### [Your objective]
Restate word for word the entries below, starting with the line with "O22 0.00185 0.00010 -0.00165" and continuing through the line with "Zn2 -0.00017 -0.00035 -0.00262". Include both of those lines and no others.
[Start of section]
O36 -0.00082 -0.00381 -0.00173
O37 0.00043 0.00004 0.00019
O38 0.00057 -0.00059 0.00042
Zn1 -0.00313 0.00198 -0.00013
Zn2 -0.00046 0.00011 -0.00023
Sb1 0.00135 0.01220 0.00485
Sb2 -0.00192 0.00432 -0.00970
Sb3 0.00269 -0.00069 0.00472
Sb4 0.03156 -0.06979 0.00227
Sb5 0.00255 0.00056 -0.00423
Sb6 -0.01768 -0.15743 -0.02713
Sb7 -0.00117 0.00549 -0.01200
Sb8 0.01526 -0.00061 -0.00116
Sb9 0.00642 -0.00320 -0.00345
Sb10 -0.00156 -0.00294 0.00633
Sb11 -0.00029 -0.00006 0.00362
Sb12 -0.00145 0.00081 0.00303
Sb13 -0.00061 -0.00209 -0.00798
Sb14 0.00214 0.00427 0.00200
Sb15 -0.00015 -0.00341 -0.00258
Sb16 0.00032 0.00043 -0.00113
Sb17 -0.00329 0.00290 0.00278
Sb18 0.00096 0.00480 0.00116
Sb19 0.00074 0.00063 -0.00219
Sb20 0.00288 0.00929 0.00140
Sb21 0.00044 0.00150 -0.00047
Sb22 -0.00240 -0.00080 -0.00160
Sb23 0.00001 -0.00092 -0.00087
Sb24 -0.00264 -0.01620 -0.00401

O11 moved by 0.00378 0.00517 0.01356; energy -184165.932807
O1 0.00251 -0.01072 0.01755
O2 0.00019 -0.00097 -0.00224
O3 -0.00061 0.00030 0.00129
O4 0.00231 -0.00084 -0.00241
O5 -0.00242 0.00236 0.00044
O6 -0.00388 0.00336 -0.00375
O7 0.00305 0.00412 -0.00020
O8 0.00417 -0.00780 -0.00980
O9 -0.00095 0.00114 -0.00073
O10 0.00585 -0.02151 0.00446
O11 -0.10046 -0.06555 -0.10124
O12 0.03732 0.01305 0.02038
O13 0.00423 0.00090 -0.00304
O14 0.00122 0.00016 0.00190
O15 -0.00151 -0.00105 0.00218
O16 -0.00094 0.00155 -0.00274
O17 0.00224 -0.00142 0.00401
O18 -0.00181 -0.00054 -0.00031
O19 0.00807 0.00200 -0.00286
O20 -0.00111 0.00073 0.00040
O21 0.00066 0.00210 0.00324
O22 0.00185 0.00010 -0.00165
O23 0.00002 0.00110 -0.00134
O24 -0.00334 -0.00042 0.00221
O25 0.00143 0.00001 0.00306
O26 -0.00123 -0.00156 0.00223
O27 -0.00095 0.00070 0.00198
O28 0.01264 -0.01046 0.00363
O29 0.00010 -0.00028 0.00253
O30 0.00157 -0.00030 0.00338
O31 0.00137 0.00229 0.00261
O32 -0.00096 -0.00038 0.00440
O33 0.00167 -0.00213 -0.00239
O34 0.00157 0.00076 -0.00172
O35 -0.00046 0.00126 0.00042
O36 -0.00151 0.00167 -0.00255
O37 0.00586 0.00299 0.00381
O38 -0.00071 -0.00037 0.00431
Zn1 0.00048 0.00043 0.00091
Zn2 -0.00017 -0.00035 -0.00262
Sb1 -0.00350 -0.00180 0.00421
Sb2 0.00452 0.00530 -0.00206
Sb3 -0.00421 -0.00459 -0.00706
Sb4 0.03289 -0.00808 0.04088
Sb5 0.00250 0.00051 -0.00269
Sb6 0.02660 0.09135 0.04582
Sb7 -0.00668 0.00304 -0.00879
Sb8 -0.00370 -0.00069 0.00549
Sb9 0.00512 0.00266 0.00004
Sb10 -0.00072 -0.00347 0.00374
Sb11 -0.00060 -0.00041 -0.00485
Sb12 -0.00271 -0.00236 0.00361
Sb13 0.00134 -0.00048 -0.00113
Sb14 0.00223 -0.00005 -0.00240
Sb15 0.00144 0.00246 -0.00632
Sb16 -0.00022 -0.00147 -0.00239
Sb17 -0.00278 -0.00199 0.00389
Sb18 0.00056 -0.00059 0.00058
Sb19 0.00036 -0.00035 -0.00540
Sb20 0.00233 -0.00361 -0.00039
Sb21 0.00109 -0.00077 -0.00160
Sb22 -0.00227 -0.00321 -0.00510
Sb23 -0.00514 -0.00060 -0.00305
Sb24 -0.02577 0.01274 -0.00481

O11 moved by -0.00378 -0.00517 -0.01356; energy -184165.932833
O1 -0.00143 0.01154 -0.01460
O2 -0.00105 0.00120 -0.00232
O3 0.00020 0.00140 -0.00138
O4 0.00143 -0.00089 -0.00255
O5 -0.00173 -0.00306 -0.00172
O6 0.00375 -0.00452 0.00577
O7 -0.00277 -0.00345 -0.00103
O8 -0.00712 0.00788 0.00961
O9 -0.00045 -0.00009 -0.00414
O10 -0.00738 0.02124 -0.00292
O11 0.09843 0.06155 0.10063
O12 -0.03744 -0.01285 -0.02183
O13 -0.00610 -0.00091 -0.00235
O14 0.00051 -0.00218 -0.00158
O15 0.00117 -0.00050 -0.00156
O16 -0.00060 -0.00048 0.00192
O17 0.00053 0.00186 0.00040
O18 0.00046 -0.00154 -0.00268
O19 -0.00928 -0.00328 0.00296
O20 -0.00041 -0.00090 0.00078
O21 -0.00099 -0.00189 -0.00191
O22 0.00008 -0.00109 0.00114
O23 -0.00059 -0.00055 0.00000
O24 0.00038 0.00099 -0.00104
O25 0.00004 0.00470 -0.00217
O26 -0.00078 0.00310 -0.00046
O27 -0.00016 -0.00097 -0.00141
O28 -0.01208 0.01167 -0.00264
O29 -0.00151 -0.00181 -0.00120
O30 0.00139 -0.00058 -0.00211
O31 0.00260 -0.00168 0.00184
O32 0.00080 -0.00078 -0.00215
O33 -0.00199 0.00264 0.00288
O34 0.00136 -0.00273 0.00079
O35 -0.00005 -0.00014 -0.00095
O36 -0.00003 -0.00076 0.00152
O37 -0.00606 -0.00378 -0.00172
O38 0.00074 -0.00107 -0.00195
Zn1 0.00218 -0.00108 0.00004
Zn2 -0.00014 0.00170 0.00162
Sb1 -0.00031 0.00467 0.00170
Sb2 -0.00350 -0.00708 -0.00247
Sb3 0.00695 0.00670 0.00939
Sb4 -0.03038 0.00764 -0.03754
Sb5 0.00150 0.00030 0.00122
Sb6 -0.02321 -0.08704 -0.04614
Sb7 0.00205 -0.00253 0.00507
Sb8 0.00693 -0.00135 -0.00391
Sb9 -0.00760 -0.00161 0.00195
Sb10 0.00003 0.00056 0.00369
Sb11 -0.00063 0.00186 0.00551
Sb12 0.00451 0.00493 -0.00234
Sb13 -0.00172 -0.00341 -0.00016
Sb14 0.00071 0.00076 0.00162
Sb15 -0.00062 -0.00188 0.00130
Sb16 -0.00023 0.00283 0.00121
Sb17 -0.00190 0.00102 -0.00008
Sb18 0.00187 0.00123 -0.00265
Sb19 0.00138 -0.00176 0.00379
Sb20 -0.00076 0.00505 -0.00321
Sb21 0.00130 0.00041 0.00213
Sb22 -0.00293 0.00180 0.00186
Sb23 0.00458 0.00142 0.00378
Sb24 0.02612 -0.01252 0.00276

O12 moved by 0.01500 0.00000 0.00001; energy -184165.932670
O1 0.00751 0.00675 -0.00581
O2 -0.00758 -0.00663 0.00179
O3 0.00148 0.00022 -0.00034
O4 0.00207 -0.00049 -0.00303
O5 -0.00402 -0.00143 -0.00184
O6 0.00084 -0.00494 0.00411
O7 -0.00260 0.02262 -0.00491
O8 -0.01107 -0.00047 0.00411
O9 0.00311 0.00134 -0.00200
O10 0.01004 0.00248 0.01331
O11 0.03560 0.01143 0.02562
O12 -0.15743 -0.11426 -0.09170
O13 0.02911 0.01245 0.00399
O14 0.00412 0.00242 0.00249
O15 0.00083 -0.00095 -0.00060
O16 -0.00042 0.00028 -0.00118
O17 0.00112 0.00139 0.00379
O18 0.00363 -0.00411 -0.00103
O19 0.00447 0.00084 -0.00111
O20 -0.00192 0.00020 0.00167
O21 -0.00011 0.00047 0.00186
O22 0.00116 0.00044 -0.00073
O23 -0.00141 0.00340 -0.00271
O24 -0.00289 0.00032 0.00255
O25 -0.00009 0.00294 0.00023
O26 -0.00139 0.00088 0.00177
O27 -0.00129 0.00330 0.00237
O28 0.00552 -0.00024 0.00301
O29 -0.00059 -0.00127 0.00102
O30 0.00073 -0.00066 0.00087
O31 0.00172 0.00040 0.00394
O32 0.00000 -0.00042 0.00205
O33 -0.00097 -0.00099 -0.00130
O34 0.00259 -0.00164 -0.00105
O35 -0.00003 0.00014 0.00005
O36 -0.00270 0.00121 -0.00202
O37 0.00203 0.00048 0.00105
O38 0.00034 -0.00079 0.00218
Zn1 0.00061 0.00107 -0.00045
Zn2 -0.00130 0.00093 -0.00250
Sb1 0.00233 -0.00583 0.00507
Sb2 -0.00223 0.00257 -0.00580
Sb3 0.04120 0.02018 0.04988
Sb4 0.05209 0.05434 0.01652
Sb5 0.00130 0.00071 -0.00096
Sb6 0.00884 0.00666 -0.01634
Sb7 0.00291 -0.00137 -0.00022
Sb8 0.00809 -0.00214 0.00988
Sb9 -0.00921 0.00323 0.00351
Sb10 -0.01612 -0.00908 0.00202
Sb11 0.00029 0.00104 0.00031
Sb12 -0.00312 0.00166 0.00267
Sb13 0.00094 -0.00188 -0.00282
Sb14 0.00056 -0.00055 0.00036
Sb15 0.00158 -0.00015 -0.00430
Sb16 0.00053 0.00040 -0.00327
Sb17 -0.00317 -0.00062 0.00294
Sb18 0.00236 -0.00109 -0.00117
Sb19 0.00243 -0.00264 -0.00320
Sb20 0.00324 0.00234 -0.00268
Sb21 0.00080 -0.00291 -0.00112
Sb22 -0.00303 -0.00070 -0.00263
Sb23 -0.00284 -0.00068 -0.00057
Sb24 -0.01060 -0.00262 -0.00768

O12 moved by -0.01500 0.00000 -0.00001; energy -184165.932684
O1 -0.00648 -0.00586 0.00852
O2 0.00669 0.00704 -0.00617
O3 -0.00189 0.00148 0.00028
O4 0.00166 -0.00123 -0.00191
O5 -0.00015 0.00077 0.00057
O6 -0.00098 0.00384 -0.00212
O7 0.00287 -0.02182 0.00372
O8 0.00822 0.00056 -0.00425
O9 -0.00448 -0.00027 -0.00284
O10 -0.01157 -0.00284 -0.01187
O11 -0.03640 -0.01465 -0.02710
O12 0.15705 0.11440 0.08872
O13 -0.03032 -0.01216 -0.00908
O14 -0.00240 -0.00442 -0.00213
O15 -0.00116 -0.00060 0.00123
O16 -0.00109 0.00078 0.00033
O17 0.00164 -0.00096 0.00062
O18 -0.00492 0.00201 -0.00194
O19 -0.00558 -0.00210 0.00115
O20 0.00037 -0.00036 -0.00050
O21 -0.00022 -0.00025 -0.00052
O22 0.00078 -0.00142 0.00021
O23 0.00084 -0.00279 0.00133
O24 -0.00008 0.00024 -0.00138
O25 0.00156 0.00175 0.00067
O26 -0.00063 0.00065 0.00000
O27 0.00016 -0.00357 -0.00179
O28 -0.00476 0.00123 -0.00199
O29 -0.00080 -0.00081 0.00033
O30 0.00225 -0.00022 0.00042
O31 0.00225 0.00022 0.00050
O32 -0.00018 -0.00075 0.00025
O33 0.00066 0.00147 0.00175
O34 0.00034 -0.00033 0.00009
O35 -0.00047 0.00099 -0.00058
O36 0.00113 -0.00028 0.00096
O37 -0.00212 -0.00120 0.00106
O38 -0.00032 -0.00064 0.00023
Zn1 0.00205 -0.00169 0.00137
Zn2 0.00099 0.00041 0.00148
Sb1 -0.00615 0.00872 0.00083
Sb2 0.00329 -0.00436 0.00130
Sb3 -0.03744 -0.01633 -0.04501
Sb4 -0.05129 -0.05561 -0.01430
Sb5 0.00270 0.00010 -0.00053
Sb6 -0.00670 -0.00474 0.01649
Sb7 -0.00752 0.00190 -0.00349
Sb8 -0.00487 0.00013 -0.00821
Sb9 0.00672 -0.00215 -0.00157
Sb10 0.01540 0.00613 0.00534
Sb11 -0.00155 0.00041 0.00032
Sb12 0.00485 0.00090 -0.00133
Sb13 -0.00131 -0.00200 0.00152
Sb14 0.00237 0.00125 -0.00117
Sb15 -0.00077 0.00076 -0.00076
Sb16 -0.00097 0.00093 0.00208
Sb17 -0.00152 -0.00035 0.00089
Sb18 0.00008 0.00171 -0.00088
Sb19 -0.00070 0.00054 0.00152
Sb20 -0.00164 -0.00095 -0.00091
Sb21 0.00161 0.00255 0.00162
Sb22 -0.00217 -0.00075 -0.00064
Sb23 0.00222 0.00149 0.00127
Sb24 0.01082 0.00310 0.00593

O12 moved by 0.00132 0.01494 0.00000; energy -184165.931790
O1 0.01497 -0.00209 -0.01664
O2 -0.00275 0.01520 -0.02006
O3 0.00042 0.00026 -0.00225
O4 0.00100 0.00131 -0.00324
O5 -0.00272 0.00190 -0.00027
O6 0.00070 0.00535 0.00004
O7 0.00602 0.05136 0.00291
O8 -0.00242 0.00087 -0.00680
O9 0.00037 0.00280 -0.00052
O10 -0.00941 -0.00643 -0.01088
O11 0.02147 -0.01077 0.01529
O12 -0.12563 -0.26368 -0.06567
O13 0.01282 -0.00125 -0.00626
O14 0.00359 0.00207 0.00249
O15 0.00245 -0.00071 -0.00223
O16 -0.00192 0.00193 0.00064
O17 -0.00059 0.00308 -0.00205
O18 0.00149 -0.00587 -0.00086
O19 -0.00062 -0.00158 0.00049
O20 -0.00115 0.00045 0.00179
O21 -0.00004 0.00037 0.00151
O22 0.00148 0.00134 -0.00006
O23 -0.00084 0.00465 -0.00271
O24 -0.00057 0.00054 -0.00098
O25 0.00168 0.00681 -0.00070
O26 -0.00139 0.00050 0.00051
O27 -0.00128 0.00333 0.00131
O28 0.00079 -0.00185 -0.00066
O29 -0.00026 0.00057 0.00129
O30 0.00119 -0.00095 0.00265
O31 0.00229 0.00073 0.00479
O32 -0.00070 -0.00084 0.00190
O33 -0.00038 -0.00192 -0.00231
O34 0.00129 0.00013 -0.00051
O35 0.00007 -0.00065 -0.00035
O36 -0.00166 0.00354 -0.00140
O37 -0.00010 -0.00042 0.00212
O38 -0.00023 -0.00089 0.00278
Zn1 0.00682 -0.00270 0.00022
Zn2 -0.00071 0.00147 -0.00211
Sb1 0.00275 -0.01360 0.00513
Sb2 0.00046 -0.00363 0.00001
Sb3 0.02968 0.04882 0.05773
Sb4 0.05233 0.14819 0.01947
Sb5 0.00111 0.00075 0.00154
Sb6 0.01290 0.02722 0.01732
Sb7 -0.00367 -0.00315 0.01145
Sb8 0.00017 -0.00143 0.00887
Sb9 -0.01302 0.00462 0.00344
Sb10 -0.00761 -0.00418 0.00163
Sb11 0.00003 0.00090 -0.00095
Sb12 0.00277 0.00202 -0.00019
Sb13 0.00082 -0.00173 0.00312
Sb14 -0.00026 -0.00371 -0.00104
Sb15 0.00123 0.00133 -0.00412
[End of section]
### [Response area]
O22 0.00185 0.00010 -0.00165
O23 0.00002 0.00110 -0.00134
O24 -0.00334 -0.00042 0.00221
O25 0.00143 0.00001 0.00306
O26 -0.00123 -0.00156 0.00223
O27 -0.00095 0.00070 0.00198
O28 0.01264 -0.01046 0.00363
O29 0.00010 -0.00028 0.00253
O30 0.00157 -0.00030 0.00338
O31 0.00137 0.00229 0.00261
O32 -0.00096 -0.00038 0.00440
O33 0.00167 -0.00213 -0.00239
O34 0.00157 0.00076 -0.00172
O35 -0.00046 0.00126 0.00042
O36 -0.00151 0.00167 -0.00255
O37 0.00586 0.00299 0.00381
O38 -0.00071 -0.00037 0.00431
Zn1 0.00048 0.00043 0.00091
Zn2 -0.00017 -0.00035 -0.00262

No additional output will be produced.